Your instructions »
Find the line containing "We ran r2SCAN+rVV10 on NbBr5" in the records below. Copy exactly that line and each one after it, ending at the line containing "We ran r2SCAN with", and nothing more.

Records supplied section start

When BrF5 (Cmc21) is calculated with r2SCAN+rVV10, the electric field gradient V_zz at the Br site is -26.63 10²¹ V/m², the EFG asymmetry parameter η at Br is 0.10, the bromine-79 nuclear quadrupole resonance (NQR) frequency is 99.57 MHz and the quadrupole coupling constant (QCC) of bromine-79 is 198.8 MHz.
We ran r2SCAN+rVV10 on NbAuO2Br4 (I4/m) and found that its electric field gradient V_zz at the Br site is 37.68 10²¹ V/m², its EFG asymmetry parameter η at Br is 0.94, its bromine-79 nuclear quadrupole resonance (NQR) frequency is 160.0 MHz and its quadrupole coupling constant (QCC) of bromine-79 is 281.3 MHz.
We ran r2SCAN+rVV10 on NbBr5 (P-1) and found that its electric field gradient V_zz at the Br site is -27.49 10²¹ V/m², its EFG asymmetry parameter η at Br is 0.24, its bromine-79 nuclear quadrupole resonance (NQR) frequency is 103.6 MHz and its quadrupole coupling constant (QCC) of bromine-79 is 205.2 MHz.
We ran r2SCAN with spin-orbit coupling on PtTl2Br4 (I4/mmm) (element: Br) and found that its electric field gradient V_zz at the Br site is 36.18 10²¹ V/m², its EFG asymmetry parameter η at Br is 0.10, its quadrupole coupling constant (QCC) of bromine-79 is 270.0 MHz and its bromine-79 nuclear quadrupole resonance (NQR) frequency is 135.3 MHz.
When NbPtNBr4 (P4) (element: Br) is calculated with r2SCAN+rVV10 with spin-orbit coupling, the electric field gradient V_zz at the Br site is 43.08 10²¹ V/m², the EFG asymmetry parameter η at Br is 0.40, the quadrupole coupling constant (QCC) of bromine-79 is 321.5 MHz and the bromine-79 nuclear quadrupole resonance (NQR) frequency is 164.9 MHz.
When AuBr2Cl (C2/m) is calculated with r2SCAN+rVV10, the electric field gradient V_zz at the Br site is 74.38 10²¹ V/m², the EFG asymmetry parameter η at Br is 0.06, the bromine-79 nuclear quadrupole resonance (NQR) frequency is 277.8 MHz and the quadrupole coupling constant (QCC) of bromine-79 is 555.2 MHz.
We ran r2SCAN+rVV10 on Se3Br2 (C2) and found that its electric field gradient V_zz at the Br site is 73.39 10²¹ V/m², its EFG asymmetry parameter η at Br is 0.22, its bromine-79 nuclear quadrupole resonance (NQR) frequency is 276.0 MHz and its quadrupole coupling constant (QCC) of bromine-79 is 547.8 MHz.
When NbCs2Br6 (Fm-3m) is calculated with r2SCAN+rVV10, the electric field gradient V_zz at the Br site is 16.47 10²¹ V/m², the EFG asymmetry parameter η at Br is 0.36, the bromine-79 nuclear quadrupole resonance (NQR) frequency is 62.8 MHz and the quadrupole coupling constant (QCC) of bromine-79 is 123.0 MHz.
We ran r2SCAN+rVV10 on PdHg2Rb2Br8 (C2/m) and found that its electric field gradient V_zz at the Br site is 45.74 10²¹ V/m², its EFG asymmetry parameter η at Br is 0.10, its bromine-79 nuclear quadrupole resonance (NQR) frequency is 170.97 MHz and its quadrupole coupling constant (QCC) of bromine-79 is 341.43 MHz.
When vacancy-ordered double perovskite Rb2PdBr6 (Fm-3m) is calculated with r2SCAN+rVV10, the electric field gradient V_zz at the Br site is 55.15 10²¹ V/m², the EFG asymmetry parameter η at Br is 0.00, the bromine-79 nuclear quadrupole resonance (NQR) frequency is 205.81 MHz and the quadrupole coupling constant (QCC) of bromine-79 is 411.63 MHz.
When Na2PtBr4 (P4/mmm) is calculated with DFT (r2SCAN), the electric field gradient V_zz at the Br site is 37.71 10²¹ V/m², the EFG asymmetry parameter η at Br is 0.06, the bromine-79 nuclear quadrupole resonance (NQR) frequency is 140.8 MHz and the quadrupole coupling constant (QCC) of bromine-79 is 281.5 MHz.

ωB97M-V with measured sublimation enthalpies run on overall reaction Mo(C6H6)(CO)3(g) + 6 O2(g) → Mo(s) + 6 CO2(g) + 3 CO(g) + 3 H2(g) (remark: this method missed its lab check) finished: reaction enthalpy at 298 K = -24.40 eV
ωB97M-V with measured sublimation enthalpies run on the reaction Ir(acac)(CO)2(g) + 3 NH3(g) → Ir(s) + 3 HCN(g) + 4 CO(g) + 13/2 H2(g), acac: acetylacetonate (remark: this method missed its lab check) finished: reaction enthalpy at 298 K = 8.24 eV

Records supplied section end

Worked solution »
We ran r2SCAN+rVV10 on NbBr5 (P-1) and found that its electric field gradient V_zz at the Br site is -27.49 10²¹ V/m², its EFG asymmetry parameter η at Br is 0.24, its bromine-79 nuclear quadrupole resonance (NQR) frequency is 103.6 MHz and its quadrupole coupling constant (QCC) of bromine-79 is 205.2 MHz.
We ran r2SCAN with spin-orbit coupling on PtTl2Br4 (I4/mmm) (element: Br) and found that its electric field gradient V_zz at the Br site is 36.18 10²¹ V/m², its EFG asymmetry parameter η at Br is 0.10, its quadrupole coupling constant (QCC) of bromine-79 is 270.0 MHz and its bromine-79 nuclear quadrupole resonance (NQR) frequency is 135.3 MHz.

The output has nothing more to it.